# [Work instructions]
Nothing in the entries should change; repeat them exactly.

Listed entries Start Marker

{"compound": "a-As0.23Te0.09Se0.68", "method": "ML-r2SCAN+D3", "remark": "a learned potential made the glass", "estimated Eg (without band tails) [eV]": 1.46}
{"compound": "hexagonal Al5C3N(0001) deposited on monoclinic Ta2O5(110)", "method": "ML-r2SCAN+rVV10 with HSE06 band edges", "valence band offset of Al5C3N with respect to Ta2O5 [eV]": 2.36}
{"compound": "(110)-oriented cubic CdIn2O4 surface", "space_group": "#227", "method": "ML-DFT (r2SCAN)", "VBM depth below vacuum [eV]": 5.71}
{"compound": "(100)-oriented orthorhombic Rb2ZrTe3 surface", "space_group": "#63", "method": "ML-DFT (r2SCAN)", "VBM depth below vacuum [eV]": 3.83}
{"compound": "cubic ordered Sn0.875Ge0.125", "space_group": "#225", "system": "vacancy-mediated Sn self-diffusion, path: the easiest", "method": "ML-r2SCAN on a learned potential's paths", "migration energy [eV]": 0.29}
{"compound": "Al2In3As3P2", "space_group": "Pm", "method": "ML-r2SCAN+rVV10", "shear modulus G [GPa]": 36.4}
{"compound": "In0.1875Ga0.8125Sb/In0.625Ga0.375As0.5Sb0.5 on GaSb(001)", "method": "ML-HSE06+SOC", "remark": "this method failed a lab check", "conduction band offset of In0.625Ga0.375As0.5Sb0.5 with respect to In0.1875Ga0.8125Sb [eV]": -0.47}
{"compound": "tetragonal CuAlSe2(103) on top of cubic Li2O(111)", "method": "ML-r2SCAN+rVV10", "remark": "this method failed a lab check", "interface separation energy [J m⁻²]": 0.50}
{"compound": "Ba5Sr3Ca2Mn5Se15", "space_group": "P21", "method": "ML-r2SCAN+rVV10", "bulk elastic modulus [GPa]": 42.7}
{"compound": "Cr5W3B", "space_group": "P63/mcm", "system": "(11-20) surface", "method": "ML-DFT (r2SCAN)", "WF [eV]": 4.40}
{"compound": "trigonal ordered Ga0.5Al0.5N", "space_group": "#156", "system": "Si-on-Ga substitution (SiGa)", "method": "ML-hybrid DFT (HSE06)", "remark": "further charges may be stable", "ε(+/0) − Ev [eV]": 4.19}
{"compound": "amorphous Al65Si25Hf10 oxynitride with 23% N", "method": "ML-r2SCAN with HSE06's shift", "remark": "a learned potential made the glass; this method failed a lab check", "estimated Tauc gap [eV]": 4.94}
{"compound": "Pt(111)–OsB2(110) interface", "method": "ML-r2SCAN+rVV10", "remark": "this method failed a lab check", "work of interfacial separation per unit area [J m⁻²]": 4.14}
{"compound": "amorphous Te50Se50", "method": "ML-r2SCAN with HSE06's shift", "remark": "a learned potential made the glass; this method failed a lab check", "estimated Tauc gap [eV]": 0.74}
{"compound": "Co4Bi2O", "space_group": "I4/mmm", "method": "ML-r2SCAN+rVV10", "bulk elastic modulus [GPa]": 80}
{"compound": "orthorhombic SrBiO2Br", "space_group": "#63", "system": "P-on-O substitution (PO)", "method": "ML-hybrid DFT (HSE06)", "remark": "further charges may be stable", "ε(0/−) − Ev [eV]": 2.39}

Listed entries End Marker

# [Result]
{"compound": "a-As0.23Te0.09Se0.68", "method": "ML-r2SCAN+D3", "remark": "a learned potential made the glass", "estimated Eg (without band tails) [eV]": 1.46}
{"compound": "hexagonal Al5C3N(0001) deposited on monoclinic Ta2O5(110)", "method": "ML-r2SCAN+rVV10 with HSE06 band edges", "valence band offset of Al5C3N with respect to Ta2O5 [eV]": 2.36}
{"compound": "(110)-oriented cubic CdIn2O4 surface", "space_group": "#227", "method": "ML-DFT (r2SCAN)", "VBM depth below vacuum [eV]": 5.71}
{"compound": "(100)-oriented orthorhombic Rb2ZrTe3 surface", "space_group": "#63", "method": "ML-DFT (r2SCAN)", "VBM depth below vacuum [eV]": 3.83}
{"compound": "cubic ordered Sn0.875Ge0.125", "space_group": "#225", "system": "vacancy-mediated Sn self-diffusion, path: the easiest", "method": "ML-r2SCAN on a learned potential's paths", "migration energy [eV]": 0.29}
{"compound": "Al2In3As3P2", "space_group": "Pm", "method": "ML-r2SCAN+rVV10", "shear modulus G [GPa]": 36.4}
{"compound": "In0.1875Ga0.8125Sb/In0.625Ga0.375As0.5Sb0.5 on GaSb(001)", "method": "ML-HSE06+SOC", "remark": "this method failed a lab check", "conduction band offset of In0.625Ga0.375As0.5Sb0.5 with respect to In0.1875Ga0.8125Sb [eV]": -0.47}
{"compound": "tetragonal CuAlSe2(103) on top of cubic Li2O(111)", "method": "ML-r2SCAN+rVV10", "remark": "this method failed a lab check", "interface separation energy [J m⁻²]": 0.50}
{"compound": "Ba5Sr3Ca2Mn5Se15", "space_group": "P21", "method": "ML-r2SCAN+rVV10", "bulk elastic modulus [GPa]": 42.7}
{"compound": "Cr5W3B", "space_group": "P63/mcm", "system": "(11-20) surface", "method": "ML-DFT (r2SCAN)", "WF [eV]": 4.40}
{"compound": "trigonal ordered Ga0.5Al0.5N", "space_group": "#156", "system": "Si-on-Ga substitution (SiGa)", "method": "ML-hybrid DFT (HSE06)", "remark": "further charges may be stable", "ε(+/0) − Ev [eV]": 4.19}
{"compound": "amorphous Al65Si25Hf10 oxynitride with 23% N", "method": "ML-r2SCAN with HSE06's shift", "remark": "a learned potential made the glass; this method failed a lab check", "estimated Tauc gap [eV]": 4.94}
{"compound": "Pt(111)–OsB2(110) interface", "method": "ML-r2SCAN+rVV10", "remark": "this method failed a lab check", "work of interfacial separation per unit area [J m⁻²]": 4.14}
{"compound": "amorphous Te50Se50", "method": "ML-r2SCAN with HSE06's shift", "remark": "a learned potential made the glass; this method failed a lab check", "estimated Tauc gap [eV]": 0.74}
{"compound": "Co4Bi2O", "space_group": "I4/mmm", "method": "ML-r2SCAN+rVV10", "bulk elastic modulus [GPa]": 80}
{"compound": "orthorhombic SrBiO2Br", "space_group": "#63", "system": "P-on-O substitution (PO)", "method": "ML-hybrid DFT (HSE06)", "remark": "further charges may be stable", "ε(0/−) − Ev [eV]": 2.39}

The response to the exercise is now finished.